_WORK TO COMPLETE_. Show all the lines in the data below that include the word "compound".

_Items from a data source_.
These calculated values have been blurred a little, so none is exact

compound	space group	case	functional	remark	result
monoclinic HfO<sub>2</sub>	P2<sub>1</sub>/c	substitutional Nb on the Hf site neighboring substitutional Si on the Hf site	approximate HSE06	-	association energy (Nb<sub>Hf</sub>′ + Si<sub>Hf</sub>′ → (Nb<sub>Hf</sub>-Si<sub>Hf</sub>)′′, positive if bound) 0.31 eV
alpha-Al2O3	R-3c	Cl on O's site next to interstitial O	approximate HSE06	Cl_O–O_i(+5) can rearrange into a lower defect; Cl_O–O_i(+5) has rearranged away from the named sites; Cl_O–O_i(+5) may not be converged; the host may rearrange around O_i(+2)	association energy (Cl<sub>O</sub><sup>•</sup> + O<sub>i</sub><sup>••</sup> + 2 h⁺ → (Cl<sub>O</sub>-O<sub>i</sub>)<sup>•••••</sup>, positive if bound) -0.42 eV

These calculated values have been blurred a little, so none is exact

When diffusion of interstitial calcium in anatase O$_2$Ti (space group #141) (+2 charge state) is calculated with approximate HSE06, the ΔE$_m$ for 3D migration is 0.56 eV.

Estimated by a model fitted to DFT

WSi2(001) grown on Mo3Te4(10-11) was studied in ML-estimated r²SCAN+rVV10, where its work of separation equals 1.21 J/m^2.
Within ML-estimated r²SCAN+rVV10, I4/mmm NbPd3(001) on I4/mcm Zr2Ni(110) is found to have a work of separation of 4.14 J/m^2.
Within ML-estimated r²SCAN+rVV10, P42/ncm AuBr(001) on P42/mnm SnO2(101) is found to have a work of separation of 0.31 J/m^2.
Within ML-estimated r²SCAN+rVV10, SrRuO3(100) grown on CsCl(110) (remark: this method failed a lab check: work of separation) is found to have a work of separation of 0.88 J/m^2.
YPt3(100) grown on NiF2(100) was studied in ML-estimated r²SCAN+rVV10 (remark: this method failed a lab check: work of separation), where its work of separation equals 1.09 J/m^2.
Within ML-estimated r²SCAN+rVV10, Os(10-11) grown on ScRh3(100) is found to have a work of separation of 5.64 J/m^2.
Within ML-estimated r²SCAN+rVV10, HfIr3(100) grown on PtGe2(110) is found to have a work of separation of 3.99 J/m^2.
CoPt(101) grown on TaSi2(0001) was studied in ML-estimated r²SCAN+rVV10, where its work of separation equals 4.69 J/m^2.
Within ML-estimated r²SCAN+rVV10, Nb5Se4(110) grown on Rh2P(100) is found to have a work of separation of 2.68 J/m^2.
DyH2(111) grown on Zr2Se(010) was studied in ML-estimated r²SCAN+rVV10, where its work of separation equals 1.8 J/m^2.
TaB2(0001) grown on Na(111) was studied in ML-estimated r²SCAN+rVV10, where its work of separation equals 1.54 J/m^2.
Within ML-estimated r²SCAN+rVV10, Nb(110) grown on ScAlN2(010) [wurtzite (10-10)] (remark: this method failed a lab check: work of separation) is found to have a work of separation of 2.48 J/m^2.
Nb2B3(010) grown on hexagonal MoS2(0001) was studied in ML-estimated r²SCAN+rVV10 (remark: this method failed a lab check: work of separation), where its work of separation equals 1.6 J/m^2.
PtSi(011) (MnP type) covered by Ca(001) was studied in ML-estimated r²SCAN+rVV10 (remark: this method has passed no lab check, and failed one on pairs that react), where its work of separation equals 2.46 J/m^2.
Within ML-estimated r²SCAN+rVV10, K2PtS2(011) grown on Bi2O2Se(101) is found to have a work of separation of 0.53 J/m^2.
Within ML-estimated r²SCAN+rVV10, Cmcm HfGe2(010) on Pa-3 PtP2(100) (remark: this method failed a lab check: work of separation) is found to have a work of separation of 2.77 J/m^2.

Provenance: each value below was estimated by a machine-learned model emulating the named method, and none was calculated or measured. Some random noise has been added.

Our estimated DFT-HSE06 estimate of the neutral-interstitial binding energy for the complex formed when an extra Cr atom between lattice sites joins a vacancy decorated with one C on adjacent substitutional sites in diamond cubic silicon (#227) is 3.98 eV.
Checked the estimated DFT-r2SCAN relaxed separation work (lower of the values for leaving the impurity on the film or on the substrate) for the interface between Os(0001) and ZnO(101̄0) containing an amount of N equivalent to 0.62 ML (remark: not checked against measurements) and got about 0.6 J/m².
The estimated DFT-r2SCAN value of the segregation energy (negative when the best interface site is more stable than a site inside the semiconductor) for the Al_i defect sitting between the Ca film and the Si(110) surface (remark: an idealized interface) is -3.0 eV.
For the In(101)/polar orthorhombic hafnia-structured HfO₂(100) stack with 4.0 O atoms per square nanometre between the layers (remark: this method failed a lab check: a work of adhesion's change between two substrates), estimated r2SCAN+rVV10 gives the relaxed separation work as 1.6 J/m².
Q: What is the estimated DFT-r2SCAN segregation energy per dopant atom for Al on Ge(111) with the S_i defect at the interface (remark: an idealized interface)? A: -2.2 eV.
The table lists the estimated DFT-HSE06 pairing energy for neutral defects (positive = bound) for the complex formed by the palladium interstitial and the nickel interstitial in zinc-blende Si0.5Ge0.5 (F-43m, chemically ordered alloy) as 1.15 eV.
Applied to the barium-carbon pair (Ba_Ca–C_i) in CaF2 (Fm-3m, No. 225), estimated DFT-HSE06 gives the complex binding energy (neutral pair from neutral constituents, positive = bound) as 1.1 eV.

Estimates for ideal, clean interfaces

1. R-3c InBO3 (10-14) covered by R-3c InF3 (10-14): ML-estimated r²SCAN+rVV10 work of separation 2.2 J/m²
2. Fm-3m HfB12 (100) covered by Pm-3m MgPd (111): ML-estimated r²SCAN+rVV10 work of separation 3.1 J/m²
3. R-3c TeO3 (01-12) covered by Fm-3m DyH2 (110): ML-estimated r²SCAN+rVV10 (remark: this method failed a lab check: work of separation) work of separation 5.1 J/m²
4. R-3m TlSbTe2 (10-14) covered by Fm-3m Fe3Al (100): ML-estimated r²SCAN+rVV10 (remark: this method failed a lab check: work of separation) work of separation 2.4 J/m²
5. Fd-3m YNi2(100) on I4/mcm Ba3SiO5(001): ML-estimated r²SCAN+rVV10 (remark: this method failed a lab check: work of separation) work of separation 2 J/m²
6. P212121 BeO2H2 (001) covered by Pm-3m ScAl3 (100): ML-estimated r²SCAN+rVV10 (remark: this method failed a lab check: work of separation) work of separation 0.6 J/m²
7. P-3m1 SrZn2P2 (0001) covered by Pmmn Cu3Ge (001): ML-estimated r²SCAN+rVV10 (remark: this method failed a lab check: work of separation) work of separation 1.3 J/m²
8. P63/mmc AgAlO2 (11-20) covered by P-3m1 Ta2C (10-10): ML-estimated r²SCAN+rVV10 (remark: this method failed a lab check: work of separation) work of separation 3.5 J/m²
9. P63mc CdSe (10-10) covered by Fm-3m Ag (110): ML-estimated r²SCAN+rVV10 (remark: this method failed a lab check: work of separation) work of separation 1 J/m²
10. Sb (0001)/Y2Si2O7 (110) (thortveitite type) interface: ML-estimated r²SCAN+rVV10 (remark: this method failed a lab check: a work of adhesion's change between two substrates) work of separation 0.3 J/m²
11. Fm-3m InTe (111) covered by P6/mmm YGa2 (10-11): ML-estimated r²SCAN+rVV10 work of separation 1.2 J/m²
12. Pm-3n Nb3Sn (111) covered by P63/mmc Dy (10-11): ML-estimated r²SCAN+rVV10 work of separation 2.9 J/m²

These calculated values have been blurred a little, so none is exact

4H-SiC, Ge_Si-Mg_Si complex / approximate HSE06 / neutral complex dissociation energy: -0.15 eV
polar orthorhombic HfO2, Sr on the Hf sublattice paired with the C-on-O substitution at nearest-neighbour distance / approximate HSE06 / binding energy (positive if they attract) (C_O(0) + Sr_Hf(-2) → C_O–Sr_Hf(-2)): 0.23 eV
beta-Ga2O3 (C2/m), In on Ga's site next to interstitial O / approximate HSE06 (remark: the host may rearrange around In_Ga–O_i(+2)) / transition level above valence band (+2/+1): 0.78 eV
...
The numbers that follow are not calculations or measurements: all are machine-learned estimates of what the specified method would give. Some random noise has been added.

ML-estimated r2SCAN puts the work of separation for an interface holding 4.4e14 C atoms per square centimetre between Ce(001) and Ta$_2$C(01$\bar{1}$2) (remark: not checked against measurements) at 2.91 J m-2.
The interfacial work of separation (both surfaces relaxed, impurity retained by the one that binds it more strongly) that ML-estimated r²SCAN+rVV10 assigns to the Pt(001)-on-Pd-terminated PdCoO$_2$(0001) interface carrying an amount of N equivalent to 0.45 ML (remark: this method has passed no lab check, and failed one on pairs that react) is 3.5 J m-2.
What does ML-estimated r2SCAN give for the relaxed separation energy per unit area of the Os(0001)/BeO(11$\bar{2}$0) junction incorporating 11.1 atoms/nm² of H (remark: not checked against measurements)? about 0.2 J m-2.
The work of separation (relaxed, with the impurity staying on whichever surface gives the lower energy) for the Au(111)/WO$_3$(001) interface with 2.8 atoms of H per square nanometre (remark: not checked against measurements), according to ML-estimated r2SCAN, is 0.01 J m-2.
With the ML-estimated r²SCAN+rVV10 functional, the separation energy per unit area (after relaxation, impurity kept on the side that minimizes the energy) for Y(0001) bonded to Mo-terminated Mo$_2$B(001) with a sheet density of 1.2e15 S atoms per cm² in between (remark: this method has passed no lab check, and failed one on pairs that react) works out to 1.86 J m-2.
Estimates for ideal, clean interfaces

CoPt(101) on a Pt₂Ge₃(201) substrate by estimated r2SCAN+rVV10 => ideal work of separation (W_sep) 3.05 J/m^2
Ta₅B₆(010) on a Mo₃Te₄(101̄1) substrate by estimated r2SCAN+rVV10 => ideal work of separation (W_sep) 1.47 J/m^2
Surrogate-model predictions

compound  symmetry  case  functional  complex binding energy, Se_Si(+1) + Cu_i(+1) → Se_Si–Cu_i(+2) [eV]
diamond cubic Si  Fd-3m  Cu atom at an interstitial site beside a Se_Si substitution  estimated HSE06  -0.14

_RESPONSE AREA_.
compound	space group	case	functional	remark	result
compound  symmetry  case  functional  complex binding energy, Se_Si(+1) + Cu_i(+1) → Se_Si–Cu_i(+2) [eV]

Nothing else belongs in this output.